=== WHAT YOU HAVE TO DO ===
Through the end of the data below, output every line exactly, beginning with the line that contains "r2SCAN run on monoclinic".

*** DATA PROVIDED

r2SCAN run on orthorhombic Co₂RhAg₂Al₅ [Amm2] finished: density = 6.599 g/cm³, mean distance to the nearest neighbour = 2.520 Å, lattice constant a = 2.784 Å, lattice constant b = 4.118 Å, lattice constant c = 25.09 Å, mean distance from Ag to its 8 nearest neighbours = 2.773 Å
r2SCAN run on triclinic Hf₂Zr₂SO₅ [P1] finished: density = 7.707 g/cm³, mean distance to the nearest neighbour = 2.163 Å, lattice constant a = 5.487 Å, lattice constant b = 5.492 Å, lattice constant c = 5.551 Å, mean distance from S to its 4 nearest neighbours = 2.506 Å
r2SCAN run on monoclinic ordered ScAl₀.₅In₁.₅Te₄ [C2/m] finished: density = 5.362 g/cm³, mean distance to the nearest neighbour = 2.872 Å, lattice constant a = 14.93 Å, lattice constant b = 8.627 Å, lattice constant c = 8.585 Å, β of the conventional cell = 123.9 °
HSE06 run on triclinic Cs₂CdGeSO₃ [P1] finished: density = 4.819 g/cm³, mean distance to the nearest neighbour = 2.188 Å, lattice constant a = 6.161 Å, lattice constant b = 6.242 Å, lattice constant c = 6.428 Å, mean distance from O to its nearest neighbour = 1.753 Å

******

=== RESULT OF THIS TASK ===
r2SCAN run on monoclinic ordered ScAl₀.₅In₁.₅Te₄ [C2/m] finished: density = 5.362 g/cm³, mean distance to the nearest neighbour = 2.872 Å, lattice constant a = 14.93 Å, lattice constant b = 8.627 Å, lattice constant c = 8.585 Å, β of the conventional cell = 123.9 °
HSE06 run on triclinic Cs₂CdGeSO₃ [P1] finished: density = 4.819 g/cm³, mean distance to the nearest neighbour = 2.188 Å, lattice constant a = 6.161 Å, lattice constant b = 6.242 Å, lattice constant c = 6.428 Å, mean distance from O to its nearest neighbour = 1.753 Å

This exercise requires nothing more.